> _About this exercise_
Each line in the records below that has the word "level" should be copied.

(Collected data entries)
::::::
Approximate values from a learned model for materials that may not exist.

At the ML-r²SCAN+rVV10 level, the S–Ge antisite pair in Ge₂SeS in #123 (charge: 0) shows a formation energy of a pair of neighbouring anti-site defects of 1.58 eV.
At the ML-DFT (r2SCAN) level, the Cu–Si antisite pair in Cu₃Si (tricopper silicide) in #62 (charge: 0) shows a formation energy of a pair of neighbouring anti-site defects of 0.89 eV.
According to ML-DFT (r2SCAN), the Y–Ti antisite pair in Y₂TiO₅ in #62 (charge: 0) has a formation energy of a pair of neighbouring anti-site defects of 2.98 eV.
According to ML-DFT (r2SCAN), Si and Sc on each other's sites in Sc2Si in Pnma (charge: 0) has a formation energy of a pair of neighbouring anti-site defects of 3.47 eV.
At the ML-DFT (r2SCAN) level, the Hf–Ni antisite pair in HfNbNi₂ in #2 (charge: 0) shows a formation energy of a pair of neighbouring anti-site defects of 1.87 eV.
At the ML-DFT (r2SCAN) level, the Pa–Ba antisite pair in Ba₂LaPaO₆ in #225 (charge: 0) shows a formation energy of a pair of neighbouring anti-site defects of 4.09 eV.
According to ML-r²SCAN+rVV10, the Au–P antisite pair in Cs₂K₃AuP₂ in #194 (charge: 0) has a formation energy of a pair of neighbouring anti-site defects of 1.24 eV.
At the ML-DFT (r2SCAN) level, the Ir–W antisite pair in WIrAs₂ in #194 (charge: 0) shows a formation energy of a pair of neighbouring anti-site defects of 1.94 eV.
According to ML-DFT (r2SCAN), the Ni–Ag antisite pair in AgNiP₂ in #194 (charge: 0) has a formation energy of a pair of neighbouring anti-site defects of 1.28 eV.
At the ML-DFT (r2SCAN) level, the Ti–Nb antisite pair in Ti₄NbN₂ in #166 (charge: 0) shows a formation energy of a pair of neighbouring anti-site defects of -0.04 eV.
At the ML-DFT (r2SCAN) level, the Al–Ba antisite pair in Ba₃Al₂N₄ in #52 (charge: 0) shows a formation energy of a pair of neighbouring anti-site defects of 4.34 eV.
At the ML-DFT (r2SCAN) level, the Ir–Ni antisite pair in NiIr₃ in #221 (charge: 0) shows a formation energy of a pair of neighbouring anti-site defects of 0.14 eV.
At the ML-DFT (r2SCAN) level, the Ra–Cd antisite pair in Ra₂CdAs₂ in #36 (charge: 0) shows a formation energy of a pair of neighbouring anti-site defects of 1.98 eV.
According to ML-DFT (r2SCAN), the Ru–Pt antisite pair in V₆Ru₅Pt in #2 (charge: 0) has a formation energy of a pair of neighbouring anti-site defects of -0.19 eV.
At the ML-DFT (r2SCAN) level, the Rh–Ga antisite pair in Ga₃RhO₆ in #148 (charge: 0) shows a formation energy of a pair of neighbouring anti-site defects of 0.55 eV.
According to ML-DFT (r2SCAN), the Rh–Mg antisite pair in MgRh₆P₄ in #187 (charge: 0) has a formation energy of a pair of neighbouring anti-site defects of 2.26 eV.
At the ML-DFT (r2SCAN) level, the Ba–Pa antisite pair in Ba₂Pa₂O₇ in #36 (charge: 0) shows a formation energy of a pair of neighbouring anti-site defects of 2.88 eV.
According to ML-DFT (r2SCAN), the Cu–Mo antisite pair in CuMoO₄ (cupric molybdate) in #13 (charge: 0) has a formation energy of a pair of neighbouring anti-site defects of 3.12 eV.
According to ML-DFT (r2SCAN), S and Al on each other's sites in RbAl(SO4)2 in P-3m1 (charge: 0) has a formation energy of a pair of neighbouring anti-site defects of 4.62 eV.
According to ML-DFT (r2SCAN), the Sm–Ge antisite pair in Sm₂Zr₃Ge₄ in #14 (charge: 0) has a formation energy of a pair of neighbouring anti-site defects of 4.15 eV.
According to ML-DFT (r2SCAN), Ag and Ti on each other's sites in Hf8Ti5Ag24Pd2 in P3 (charge: 0) has a formation energy of a pair of neighbouring anti-site defects of 0.34 eV.
At the ML-DFT (r2SCAN) level, the Pt–Ga antisite pair in Ga₃Pt₅ in #123 (charge: 0) shows a formation energy of a pair of neighbouring anti-site defects of 1.12 eV.
According to ML-r²SCAN+U, the Fe–Zn antisite pair in Fe₂Zn₄I₁₃ in #14 (charge: 0) has a formation energy of a pair of neighbouring anti-site defects of 0.32 eV.
According to ML-DFT (r2SCAN), the Mg–Zr antisite pair in MgZr(BO₃)₂ in #148 (charge: 0) has a formation energy of a pair of neighbouring anti-site defects of 1.18 eV.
::::::
> _Completed task_
At the ML-r²SCAN+rVV10 level, the S–Ge antisite pair in Ge₂SeS in #123 (charge: 0) shows a formation energy of a pair of neighbouring anti-site defects of 1.58 eV.
At the ML-DFT (r2SCAN) level, the Cu–Si antisite pair in Cu₃Si (tricopper silicide) in #62 (charge: 0) shows a formation energy of a pair of neighbouring anti-site defects of 0.89 eV.
At the ML-DFT (r2SCAN) level, the Hf–Ni antisite pair in HfNbNi₂ in #2 (charge: 0) shows a formation energy of a pair of neighbouring anti-site defects of 1.87 eV.
At the ML-DFT (r2SCAN) level, the Pa–Ba antisite pair in Ba₂LaPaO₆ in #225 (charge: 0) shows a formation energy of a pair of neighbouring anti-site defects of 4.09 eV.
At the ML-DFT (r2SCAN) level, the Ir–W antisite pair in WIrAs₂ in #194 (charge: 0) shows a formation energy of a pair of neighbouring anti-site defects of 1.94 eV.
At the ML-DFT (r2SCAN) level, the Ti–Nb antisite pair in Ti₄NbN₂ in #166 (charge: 0) shows a formation energy of a pair of neighbouring anti-site defects of -0.04 eV.
At the ML-DFT (r2SCAN) level, the Al–Ba antisite pair in Ba₃Al₂N₄ in #52 (charge: 0) shows a formation energy of a pair of neighbouring anti-site defects of 4.34 eV.
At the ML-DFT (r2SCAN) level, the Ir–Ni antisite pair in NiIr₃ in #221 (charge: 0) shows a formation energy of a pair of neighbouring anti-site defects of 0.14 eV.
At the ML-DFT (r2SCAN) level, the Ra–Cd antisite pair in Ra₂CdAs₂ in #36 (charge: 0) shows a formation energy of a pair of neighbouring anti-site defects of 1.98 eV.
At the ML-DFT (r2SCAN) level, the Rh–Ga antisite pair in Ga₃RhO₆ in #148 (charge: 0) shows a formation energy of a pair of neighbouring anti-site defects of 0.55 eV.
At the ML-DFT (r2SCAN) level, the Ba–Pa antisite pair in Ba₂Pa₂O₇ in #36 (charge: 0) shows a formation energy of a pair of neighbouring anti-site defects of 2.88 eV.
At the ML-DFT (r2SCAN) level, the Pt–Ga antisite pair in Ga₃Pt₅ in #123 (charge: 0) shows a formation energy of a pair of neighbouring anti-site defects of 1.12 eV.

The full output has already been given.